#### [REQUIREMENT]
Copy out lines with the word "adsorption" from the material that follows.

#### [SOURCE INFORMATION]

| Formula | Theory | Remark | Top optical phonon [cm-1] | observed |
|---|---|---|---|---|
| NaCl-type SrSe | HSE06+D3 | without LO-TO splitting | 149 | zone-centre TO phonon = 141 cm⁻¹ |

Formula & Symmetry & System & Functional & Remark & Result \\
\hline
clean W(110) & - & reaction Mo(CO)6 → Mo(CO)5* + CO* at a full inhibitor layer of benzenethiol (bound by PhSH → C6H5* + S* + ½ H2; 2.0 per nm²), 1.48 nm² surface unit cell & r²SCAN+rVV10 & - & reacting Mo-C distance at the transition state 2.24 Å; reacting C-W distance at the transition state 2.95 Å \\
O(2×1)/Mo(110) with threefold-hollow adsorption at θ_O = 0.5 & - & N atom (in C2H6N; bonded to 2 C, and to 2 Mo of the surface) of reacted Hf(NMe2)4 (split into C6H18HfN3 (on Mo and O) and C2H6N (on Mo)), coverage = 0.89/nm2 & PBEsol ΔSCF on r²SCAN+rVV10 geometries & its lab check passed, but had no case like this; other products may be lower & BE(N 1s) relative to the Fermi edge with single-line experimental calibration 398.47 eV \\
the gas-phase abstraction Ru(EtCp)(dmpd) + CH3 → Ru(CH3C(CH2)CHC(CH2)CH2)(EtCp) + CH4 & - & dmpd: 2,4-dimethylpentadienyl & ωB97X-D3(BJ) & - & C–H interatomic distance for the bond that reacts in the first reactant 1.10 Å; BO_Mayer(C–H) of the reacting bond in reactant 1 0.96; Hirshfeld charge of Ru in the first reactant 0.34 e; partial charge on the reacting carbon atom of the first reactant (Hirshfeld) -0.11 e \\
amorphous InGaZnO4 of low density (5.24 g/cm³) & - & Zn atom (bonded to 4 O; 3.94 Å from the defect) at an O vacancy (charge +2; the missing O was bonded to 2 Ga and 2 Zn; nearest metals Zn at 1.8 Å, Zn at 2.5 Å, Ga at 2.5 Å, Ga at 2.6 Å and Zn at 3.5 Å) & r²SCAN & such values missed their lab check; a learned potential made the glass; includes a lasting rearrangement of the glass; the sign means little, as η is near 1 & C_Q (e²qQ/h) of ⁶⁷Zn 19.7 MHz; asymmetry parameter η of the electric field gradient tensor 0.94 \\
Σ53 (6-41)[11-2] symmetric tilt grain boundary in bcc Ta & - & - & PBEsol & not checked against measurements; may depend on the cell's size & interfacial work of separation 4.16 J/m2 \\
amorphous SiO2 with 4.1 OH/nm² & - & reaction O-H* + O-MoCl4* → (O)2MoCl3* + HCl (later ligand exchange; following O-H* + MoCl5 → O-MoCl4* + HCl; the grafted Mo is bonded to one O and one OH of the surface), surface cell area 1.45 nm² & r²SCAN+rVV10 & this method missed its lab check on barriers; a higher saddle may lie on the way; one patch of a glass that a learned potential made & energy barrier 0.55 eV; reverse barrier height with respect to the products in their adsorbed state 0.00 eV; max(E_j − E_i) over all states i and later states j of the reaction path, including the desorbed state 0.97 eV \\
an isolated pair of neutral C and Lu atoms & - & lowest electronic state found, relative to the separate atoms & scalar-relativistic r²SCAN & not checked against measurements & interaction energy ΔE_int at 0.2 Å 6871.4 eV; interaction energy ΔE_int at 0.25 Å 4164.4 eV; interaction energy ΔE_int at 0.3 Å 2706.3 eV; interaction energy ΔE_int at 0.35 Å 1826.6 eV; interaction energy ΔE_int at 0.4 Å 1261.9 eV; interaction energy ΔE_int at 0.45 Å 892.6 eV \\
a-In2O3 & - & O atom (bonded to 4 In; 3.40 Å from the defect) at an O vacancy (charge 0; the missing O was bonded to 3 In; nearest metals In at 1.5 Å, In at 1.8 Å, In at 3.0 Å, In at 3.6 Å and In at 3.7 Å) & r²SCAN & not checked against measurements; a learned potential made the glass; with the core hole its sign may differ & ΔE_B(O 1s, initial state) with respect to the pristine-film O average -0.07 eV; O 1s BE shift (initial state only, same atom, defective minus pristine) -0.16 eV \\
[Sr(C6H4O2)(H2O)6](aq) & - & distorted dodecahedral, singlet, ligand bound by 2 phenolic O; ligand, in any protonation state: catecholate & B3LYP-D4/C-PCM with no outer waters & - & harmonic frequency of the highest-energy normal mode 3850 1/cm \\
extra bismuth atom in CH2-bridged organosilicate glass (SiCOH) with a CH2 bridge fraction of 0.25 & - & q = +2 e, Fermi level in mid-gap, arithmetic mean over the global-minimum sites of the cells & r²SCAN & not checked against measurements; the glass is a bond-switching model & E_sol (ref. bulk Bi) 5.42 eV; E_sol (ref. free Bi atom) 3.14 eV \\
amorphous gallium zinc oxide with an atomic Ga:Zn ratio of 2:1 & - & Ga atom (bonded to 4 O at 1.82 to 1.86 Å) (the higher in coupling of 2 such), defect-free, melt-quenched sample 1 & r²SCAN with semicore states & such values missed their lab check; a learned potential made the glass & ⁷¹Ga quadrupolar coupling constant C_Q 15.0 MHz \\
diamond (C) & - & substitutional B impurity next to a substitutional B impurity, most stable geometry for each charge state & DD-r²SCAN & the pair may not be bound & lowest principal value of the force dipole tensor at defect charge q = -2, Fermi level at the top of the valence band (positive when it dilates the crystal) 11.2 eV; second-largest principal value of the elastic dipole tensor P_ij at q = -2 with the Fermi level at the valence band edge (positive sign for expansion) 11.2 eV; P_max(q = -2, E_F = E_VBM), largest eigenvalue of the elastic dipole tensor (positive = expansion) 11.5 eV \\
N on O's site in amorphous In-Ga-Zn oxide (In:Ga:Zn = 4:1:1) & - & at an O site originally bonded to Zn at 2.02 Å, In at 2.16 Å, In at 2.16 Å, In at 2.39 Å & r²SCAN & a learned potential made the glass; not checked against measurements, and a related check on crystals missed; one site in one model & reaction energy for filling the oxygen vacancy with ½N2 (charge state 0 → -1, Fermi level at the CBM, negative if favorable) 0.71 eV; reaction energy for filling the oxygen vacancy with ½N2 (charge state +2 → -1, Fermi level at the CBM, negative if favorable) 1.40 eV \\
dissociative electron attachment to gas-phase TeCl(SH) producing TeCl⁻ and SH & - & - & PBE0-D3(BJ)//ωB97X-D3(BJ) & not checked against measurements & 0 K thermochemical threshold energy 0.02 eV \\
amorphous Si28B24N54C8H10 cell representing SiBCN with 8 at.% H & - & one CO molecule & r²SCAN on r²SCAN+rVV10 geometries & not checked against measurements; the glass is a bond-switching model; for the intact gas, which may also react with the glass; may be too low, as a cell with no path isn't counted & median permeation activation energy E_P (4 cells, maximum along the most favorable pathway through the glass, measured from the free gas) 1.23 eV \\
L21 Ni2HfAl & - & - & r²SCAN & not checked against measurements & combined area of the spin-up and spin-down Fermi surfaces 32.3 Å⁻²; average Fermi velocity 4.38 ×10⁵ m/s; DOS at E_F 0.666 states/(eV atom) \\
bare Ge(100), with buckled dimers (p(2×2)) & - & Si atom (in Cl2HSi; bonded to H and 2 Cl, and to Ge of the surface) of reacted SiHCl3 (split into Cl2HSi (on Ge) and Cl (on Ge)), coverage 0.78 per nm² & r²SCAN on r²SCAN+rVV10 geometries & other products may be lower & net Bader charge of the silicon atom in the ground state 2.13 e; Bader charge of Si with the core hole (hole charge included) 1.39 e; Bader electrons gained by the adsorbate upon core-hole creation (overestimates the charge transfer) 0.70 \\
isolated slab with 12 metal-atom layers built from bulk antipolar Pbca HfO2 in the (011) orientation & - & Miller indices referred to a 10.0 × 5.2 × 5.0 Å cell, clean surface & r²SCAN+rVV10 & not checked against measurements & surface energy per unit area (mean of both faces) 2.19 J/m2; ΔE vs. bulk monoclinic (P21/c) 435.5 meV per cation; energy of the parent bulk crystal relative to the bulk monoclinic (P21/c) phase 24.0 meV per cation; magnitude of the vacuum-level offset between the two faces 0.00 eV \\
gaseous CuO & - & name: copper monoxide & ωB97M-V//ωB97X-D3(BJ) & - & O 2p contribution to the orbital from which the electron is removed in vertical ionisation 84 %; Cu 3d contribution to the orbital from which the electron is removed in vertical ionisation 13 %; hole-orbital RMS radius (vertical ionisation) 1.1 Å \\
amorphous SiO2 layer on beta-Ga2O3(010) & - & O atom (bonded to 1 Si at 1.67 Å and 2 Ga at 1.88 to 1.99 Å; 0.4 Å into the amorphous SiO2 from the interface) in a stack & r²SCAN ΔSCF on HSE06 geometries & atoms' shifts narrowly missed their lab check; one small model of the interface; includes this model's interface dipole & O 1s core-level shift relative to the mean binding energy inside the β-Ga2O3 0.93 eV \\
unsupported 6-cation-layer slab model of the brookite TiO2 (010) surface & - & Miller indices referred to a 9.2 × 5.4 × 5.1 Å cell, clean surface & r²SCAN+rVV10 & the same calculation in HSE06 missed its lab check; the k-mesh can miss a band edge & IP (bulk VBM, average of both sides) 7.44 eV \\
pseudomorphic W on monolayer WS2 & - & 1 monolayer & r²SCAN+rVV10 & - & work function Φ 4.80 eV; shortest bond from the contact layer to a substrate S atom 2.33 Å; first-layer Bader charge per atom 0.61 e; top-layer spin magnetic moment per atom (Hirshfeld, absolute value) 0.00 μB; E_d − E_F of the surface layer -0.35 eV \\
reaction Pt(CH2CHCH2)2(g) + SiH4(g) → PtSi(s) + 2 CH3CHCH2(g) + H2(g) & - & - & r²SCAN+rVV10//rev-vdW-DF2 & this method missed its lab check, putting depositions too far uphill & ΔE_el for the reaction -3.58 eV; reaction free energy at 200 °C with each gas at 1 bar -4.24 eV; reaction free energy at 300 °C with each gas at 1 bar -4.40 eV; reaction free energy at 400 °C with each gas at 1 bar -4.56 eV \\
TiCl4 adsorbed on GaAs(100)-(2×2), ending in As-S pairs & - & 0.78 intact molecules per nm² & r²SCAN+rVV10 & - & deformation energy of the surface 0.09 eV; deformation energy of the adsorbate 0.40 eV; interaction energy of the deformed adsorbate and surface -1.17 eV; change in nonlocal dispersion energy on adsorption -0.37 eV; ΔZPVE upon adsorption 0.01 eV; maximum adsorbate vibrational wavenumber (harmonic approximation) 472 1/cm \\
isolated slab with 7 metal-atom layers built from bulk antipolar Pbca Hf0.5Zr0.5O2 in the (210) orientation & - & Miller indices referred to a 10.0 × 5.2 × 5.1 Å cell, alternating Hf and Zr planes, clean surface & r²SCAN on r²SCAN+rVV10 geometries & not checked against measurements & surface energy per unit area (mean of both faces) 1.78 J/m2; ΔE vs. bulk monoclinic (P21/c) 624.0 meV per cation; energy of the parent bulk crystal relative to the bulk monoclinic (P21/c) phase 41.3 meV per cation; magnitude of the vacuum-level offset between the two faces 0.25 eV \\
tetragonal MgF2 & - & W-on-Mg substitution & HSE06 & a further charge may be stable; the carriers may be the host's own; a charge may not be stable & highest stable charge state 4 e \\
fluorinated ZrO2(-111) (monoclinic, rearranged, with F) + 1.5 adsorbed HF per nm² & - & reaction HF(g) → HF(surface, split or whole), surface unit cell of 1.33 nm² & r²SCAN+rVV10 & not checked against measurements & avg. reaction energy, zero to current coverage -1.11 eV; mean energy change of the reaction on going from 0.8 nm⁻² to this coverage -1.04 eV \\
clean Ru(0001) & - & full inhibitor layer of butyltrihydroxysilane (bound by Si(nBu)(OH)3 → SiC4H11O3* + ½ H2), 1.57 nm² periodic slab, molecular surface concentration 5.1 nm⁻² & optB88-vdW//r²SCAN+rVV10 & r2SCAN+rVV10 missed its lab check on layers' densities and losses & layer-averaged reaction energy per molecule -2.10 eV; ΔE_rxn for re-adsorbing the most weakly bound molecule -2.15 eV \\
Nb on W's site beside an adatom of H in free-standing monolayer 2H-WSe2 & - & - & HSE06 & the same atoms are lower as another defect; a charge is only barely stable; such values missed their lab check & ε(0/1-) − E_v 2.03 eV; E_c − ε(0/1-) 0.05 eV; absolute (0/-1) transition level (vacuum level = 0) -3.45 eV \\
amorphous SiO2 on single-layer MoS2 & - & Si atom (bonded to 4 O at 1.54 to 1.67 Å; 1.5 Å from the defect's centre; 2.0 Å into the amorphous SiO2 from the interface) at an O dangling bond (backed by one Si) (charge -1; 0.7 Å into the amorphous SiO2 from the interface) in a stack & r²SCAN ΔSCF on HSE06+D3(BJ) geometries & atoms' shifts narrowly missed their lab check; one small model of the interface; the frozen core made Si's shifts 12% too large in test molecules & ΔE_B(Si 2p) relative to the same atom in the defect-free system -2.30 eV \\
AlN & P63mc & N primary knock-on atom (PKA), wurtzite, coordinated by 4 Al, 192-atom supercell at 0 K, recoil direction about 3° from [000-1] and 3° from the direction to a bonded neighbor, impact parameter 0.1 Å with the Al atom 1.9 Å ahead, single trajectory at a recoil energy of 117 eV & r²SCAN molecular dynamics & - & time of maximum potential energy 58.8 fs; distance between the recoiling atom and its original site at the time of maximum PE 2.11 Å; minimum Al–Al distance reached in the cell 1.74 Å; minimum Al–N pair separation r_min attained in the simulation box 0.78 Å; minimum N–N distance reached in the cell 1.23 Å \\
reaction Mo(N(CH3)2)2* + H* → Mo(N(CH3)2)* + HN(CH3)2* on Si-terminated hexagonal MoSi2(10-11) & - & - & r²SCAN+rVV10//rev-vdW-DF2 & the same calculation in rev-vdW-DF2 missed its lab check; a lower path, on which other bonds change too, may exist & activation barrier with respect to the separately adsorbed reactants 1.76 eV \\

#### [ANSWER SECTION]
O(2×1)/Mo(110) with threefold-hollow adsorption at θ_O = 0.5 & - & N atom (in C2H6N; bonded to 2 C, and to 2 Mo of the surface) of reacted Hf(NMe2)4 (split into C6H18HfN3 (on Mo and O) and C2H6N (on Mo)), coverage = 0.89/nm2 & PBEsol ΔSCF on r²SCAN+rVV10 geometries & its lab check passed, but had no case like this; other products may be lower & BE(N 1s) relative to the Fermi edge with single-line experimental calibration 398.47 eV \\
TiCl4 adsorbed on GaAs(100)-(2×2), ending in As-S pairs & - & 0.78 intact molecules per nm² & r²SCAN+rVV10 & - & deformation energy of the surface 0.09 eV; deformation energy of the adsorbate 0.40 eV; interaction energy of the deformed adsorbate and surface -1.17 eV; change in nonlocal dispersion energy on adsorption -0.37 eV; ΔZPVE upon adsorption 0.01 eV; maximum adsorbate vibrational wavenumber (harmonic approximation) 472 1/cm \\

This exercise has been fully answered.